> What the task requires
Repeat the lines below exactly as written, please, from the line with "First-principles data" to the line with "CsK2TlCl4 (P2/m, #10)", both lines included, and no others.

──────

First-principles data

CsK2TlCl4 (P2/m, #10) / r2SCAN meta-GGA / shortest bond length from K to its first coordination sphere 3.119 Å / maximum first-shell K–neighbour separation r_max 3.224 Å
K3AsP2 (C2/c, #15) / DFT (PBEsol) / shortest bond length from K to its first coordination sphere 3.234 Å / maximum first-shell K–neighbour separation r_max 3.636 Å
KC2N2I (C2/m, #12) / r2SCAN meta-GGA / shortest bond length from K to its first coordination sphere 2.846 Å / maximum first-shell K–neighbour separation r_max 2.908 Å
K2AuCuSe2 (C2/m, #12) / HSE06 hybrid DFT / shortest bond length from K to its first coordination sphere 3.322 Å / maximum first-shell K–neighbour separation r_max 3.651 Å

──────

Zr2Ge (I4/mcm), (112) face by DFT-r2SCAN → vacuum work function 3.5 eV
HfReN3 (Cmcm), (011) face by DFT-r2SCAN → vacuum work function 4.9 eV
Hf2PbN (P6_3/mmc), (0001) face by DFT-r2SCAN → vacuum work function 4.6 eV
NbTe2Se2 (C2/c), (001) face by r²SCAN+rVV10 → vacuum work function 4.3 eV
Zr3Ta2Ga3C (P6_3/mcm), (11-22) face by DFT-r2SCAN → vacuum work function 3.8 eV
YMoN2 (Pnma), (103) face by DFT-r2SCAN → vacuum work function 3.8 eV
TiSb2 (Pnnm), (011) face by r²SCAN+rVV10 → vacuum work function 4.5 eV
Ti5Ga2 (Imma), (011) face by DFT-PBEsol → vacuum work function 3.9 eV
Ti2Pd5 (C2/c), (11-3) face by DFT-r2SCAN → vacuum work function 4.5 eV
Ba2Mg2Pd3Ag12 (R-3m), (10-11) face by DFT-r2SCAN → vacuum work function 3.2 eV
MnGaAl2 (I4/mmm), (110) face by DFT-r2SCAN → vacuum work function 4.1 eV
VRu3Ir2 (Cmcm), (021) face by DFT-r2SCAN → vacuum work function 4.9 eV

──────

> Reply
First-principles data

CsK2TlCl4 (P2/m, #10) / r2SCAN meta-GGA / shortest bond length from K to its first coordination sphere 3.119 Å / maximum first-shell K–neighbour separation r_max 3.224 Å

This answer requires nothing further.